Assigned task | Transcribe only part of the material below: the lines from the one containing "22.6 ×10⁻¹⁶ Ω m² |" through the one containing "reflectance) 42 % |", inclusive, exactly as written.

Material supplied |
| Compound | Symmetry | Functional | Calculated band gap [eV] |
|---|---|---|---|
| rhombohedral SrScZn17 | #160 | r2SCAN meta-GGA | 0.0 |
| cubic Ba2PdPuO6 | #225 | HSE06 hybrid DFT | 0.8 |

| Compound | Space group | Method | Result |
|---|---|---|---|
| MoV<sub>3</sub>Nb<sub>2</sub> | R-3m, no. 166 | DFT (r2SCAN) | resistivity times mean free path along worst axis 22.6 ×10⁻¹⁶ Ω m² |
| Ni<sub>2</sub>TaTe<sub>2</sub> | Pnma, no. 62 | r²SCAN+rVV10 | wavelength (dip in reflectance) 470 nm; reflectance (dip in reflectance) 42 % |
| In<sub>6</sub>RhGe<sub>2</sub> | P-62m, no. 189 | DFT (r2SCAN) | interband ε2 (3 eV) 15; interband ε2 (5 eV) 4.3 |
| ZrHTeBr | R3m | r²SCAN+rVV10 | electron density of states mass 3.2 m_e; effective density of conduction states at 300 K 1.4e+20 per cm³; distance to the next conduction band 0.46 eV; hole mass 0.76 m_e; hole density of states mass 2.9 m_e; effective density of valence states at 300 K 1.3e+20 per cm³ |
- ZrPt2S2Se4 (Cm): r²SCAN+D3(BJ) volume 22 Å³/atom
- Nb4Ta3 (R3m): PBEsol volume 18 Å³/atom
- Cl2H5P (Imm2): r²SCAN+D3(BJ) volume 18 Å³/atom
- MoS2Se2Sn (C2/m): vdW-DF3-opt2 volume 22 Å³/atom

Response to the task |
| MoV<sub>3</sub>Nb<sub>2</sub> | R-3m, no. 166 | DFT (r2SCAN) | resistivity times mean free path along worst axis 22.6 ×10⁻¹⁶ Ω m² |
| Ni<sub>2</sub>TaTe<sub>2</sub> | Pnma, no. 62 | r²SCAN+rVV10 | wavelength (dip in reflectance) 470 nm; reflectance (dip in reflectance) 42 % |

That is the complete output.